■ What is expected:
What lines of the data below hold the string "band"? Copy each one.

------------------------------

formula; space group; system; theory; shortest Fe–Fe distance [Å]
Ti9Fe2Au16; Imm2; middle pair; DFT (r2SCAN); 3.435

Simulation summary

α-CTa2, +1.6% (11-20) biaxial strain, out-of-plane dimension fixed / r²SCAN (remark: doubtful) / average band velocity magnitude at EF: 4.359 10⁵ m/s / strain energy Es: 13.97 meV/atom
Al2As6Ga2In3Sb (space group Cm) / HSEsol / harmonic average of the effective mass of holes over crystal directions: 0.171 m₀ / alloy formation enthalpy from the Cm parent compounds In3Ga4SbAs6 and In3Al4SbAs6: -1.551 meV/atom
Mg3O4Zn (space group P3m1) / HSE / computed band gap: 3.85 eV
CdSe2Sn (space group P4/mmm) / r²SCAN / longitudinal acoustic velocity (polycrystalline average): 3.909 km s⁻¹ / S-wave velocity of the polycrystalline material: 2.118 km s⁻¹ / Debye temperature derived from elastic moduli: 240.6 K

------------------------------

■ Problem solution:
α-CTa2, +1.6% (11-20) biaxial strain, out-of-plane dimension fixed / r²SCAN (remark: doubtful) / average band velocity magnitude at EF: 4.359 10⁵ m/s / strain energy Es: 13.97 meV/atom
Mg3O4Zn (space group P3m1) / HSE / computed band gap: 3.85 eV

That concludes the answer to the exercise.